• [Task requirements]
Line by line, reproduce exactly the beginning of the listing below, ending with the line that contains "The binding energy (positive" and adding nothing.

─── Input

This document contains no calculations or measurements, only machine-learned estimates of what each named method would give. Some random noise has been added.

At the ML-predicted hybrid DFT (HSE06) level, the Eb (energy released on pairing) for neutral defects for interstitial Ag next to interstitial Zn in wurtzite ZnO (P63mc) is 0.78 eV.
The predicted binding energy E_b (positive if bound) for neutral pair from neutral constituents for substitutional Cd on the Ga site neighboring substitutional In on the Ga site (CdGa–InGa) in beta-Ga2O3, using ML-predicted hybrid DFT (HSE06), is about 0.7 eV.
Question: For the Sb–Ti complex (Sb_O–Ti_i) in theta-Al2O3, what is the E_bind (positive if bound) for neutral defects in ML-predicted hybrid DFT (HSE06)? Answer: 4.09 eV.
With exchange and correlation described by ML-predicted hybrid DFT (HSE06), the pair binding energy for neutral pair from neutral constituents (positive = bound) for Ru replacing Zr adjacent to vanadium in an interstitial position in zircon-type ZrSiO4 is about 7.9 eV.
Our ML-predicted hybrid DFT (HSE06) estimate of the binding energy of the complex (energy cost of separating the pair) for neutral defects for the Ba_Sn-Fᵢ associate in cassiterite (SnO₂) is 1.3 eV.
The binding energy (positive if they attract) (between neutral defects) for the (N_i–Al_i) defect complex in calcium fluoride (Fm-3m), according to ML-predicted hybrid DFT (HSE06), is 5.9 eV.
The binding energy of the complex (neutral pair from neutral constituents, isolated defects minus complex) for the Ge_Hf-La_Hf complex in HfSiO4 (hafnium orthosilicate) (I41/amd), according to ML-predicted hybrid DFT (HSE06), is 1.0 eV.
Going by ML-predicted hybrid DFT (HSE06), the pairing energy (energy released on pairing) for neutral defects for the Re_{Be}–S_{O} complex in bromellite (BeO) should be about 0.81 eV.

──────

• [Expected answer]
This document contains no calculations or measurements, only machine-learned estimates of what each named method would give. Some random noise has been added.

At the ML-predicted hybrid DFT (HSE06) level, the Eb (energy released on pairing) for neutral defects for interstitial Ag next to interstitial Zn in wurtzite ZnO (P63mc) is 0.78 eV.
The predicted binding energy E_b (positive if bound) for neutral pair from neutral constituents for substitutional Cd on the Ga site neighboring substitutional In on the Ga site (CdGa–InGa) in beta-Ga2O3, using ML-predicted hybrid DFT (HSE06), is about 0.7 eV.
Question: For the Sb–Ti complex (Sb_O–Ti_i) in theta-Al2O3, what is the E_bind (positive if bound) for neutral defects in ML-predicted hybrid DFT (HSE06)? Answer: 4.09 eV.
With exchange and correlation described by ML-predicted hybrid DFT (HSE06), the pair binding energy for neutral pair from neutral constituents (positive = bound) for Ru replacing Zr adjacent to vanadium in an interstitial position in zircon-type ZrSiO4 is about 7.9 eV.
Our ML-predicted hybrid DFT (HSE06) estimate of the binding energy of the complex (energy cost of separating the pair) for neutral defects for the Ba_Sn-Fᵢ associate in cassiterite (SnO₂) is 1.3 eV.
The binding energy (positive if they attract) (between neutral defects) for the (N_i–Al_i) defect complex in calcium fluoride (Fm-3m), according to ML-predicted hybrid DFT (HSE06), is 5.9 eV.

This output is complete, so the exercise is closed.